_ASSIGNED TASK_: Below are the entries. Transcribe exactly the lines from the one with "Te 3.009 -5.929 -3.021" through the one with "Zn 3.507 -0.88 0.615", ends included, and leave out all others.

_PROVIDED ENTRIES_:
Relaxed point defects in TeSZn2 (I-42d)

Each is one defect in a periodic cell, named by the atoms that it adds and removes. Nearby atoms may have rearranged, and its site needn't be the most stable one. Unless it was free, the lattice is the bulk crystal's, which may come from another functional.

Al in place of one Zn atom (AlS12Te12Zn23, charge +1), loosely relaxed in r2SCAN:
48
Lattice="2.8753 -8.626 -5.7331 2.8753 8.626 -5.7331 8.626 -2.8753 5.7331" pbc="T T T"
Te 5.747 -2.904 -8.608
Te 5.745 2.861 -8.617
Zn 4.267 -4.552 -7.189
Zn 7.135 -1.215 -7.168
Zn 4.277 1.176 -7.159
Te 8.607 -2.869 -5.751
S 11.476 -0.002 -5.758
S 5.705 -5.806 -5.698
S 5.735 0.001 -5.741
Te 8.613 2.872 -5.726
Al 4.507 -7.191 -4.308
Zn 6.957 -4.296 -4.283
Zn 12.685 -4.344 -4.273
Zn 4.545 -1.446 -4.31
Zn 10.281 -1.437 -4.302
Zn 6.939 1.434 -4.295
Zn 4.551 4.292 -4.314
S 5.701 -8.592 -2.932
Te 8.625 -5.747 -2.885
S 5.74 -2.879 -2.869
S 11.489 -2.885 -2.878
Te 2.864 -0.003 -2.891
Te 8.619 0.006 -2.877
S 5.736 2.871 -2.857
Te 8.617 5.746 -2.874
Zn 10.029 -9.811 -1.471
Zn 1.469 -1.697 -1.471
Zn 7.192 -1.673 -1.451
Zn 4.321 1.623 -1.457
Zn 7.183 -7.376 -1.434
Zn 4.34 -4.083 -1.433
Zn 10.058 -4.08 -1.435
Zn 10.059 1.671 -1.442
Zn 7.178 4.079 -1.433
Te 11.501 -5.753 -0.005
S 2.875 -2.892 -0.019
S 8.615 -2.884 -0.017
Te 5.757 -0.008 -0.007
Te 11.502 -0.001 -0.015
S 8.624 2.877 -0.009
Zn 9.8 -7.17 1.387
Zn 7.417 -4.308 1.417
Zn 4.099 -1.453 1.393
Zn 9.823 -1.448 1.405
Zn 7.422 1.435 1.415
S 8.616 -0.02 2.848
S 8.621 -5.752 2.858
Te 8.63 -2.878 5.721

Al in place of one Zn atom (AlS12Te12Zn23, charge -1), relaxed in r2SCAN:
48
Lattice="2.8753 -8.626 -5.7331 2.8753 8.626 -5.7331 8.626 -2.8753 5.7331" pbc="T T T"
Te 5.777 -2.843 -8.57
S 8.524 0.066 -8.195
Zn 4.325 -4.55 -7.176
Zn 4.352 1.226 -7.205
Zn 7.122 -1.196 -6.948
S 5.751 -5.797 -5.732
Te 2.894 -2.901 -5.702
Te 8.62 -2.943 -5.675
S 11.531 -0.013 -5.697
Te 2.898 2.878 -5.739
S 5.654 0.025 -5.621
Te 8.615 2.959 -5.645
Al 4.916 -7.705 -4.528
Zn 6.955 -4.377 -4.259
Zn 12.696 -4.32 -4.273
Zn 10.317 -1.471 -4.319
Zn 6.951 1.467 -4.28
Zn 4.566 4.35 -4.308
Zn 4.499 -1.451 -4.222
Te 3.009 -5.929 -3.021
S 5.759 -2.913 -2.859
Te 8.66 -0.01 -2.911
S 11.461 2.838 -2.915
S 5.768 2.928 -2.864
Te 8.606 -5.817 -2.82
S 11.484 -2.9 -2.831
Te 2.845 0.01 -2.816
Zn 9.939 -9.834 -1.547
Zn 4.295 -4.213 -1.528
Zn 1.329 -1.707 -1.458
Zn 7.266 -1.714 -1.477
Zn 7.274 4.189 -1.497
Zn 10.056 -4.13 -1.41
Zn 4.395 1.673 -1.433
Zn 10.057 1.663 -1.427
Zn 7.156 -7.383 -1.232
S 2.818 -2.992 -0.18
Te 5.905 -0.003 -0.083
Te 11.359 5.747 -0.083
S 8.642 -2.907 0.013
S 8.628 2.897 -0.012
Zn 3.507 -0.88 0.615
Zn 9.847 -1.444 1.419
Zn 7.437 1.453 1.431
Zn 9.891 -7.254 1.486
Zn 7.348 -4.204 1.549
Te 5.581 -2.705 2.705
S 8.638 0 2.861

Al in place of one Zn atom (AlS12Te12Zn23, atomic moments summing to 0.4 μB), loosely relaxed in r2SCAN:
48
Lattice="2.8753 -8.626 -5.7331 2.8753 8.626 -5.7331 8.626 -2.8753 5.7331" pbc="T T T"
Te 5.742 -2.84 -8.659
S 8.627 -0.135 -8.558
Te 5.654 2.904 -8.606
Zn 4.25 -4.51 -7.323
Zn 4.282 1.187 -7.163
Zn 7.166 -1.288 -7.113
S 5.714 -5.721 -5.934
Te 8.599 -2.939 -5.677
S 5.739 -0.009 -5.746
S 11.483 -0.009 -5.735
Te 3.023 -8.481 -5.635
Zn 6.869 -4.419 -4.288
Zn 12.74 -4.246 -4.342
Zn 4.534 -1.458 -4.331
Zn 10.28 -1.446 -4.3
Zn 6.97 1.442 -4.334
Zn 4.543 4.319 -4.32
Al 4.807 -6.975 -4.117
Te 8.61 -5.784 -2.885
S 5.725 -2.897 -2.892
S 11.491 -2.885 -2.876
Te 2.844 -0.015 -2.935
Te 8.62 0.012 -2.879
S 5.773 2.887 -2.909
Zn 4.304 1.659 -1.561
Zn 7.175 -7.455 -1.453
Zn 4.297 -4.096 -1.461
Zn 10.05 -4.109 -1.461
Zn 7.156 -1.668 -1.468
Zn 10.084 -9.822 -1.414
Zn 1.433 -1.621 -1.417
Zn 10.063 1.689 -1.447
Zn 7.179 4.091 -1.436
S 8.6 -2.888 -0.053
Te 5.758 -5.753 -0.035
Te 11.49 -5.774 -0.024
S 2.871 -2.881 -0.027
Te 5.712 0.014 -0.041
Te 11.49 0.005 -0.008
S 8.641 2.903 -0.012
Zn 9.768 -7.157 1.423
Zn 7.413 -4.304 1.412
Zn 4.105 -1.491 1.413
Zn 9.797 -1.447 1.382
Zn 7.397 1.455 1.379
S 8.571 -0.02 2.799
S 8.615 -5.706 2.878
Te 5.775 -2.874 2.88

_SOLUTION TO THE EXERCISE_:
Te 3.009 -5.929 -3.021
S 5.759 -2.913 -2.859
Te 8.66 -0.01 -2.911
S 11.461 2.838 -2.915
S 5.768 2.928 -2.864
Te 8.606 -5.817 -2.82
S 11.484 -2.9 -2.831
Te 2.845 0.01 -2.816
Zn 9.939 -9.834 -1.547
Zn 4.295 -4.213 -1.528
Zn 1.329 -1.707 -1.458
Zn 7.266 -1.714 -1.477
Zn 7.274 4.189 -1.497
Zn 10.056 -4.13 -1.41
Zn 4.395 1.673 -1.433
Zn 10.057 1.663 -1.427
Zn 7.156 -7.383 -1.232
S 2.818 -2.992 -0.18
Te 5.905 -0.003 -0.083
Te 11.359 5.747 -0.083
S 8.642 -2.907 0.013
S 8.628 2.897 -0.012
Zn 3.507 -0.88 0.615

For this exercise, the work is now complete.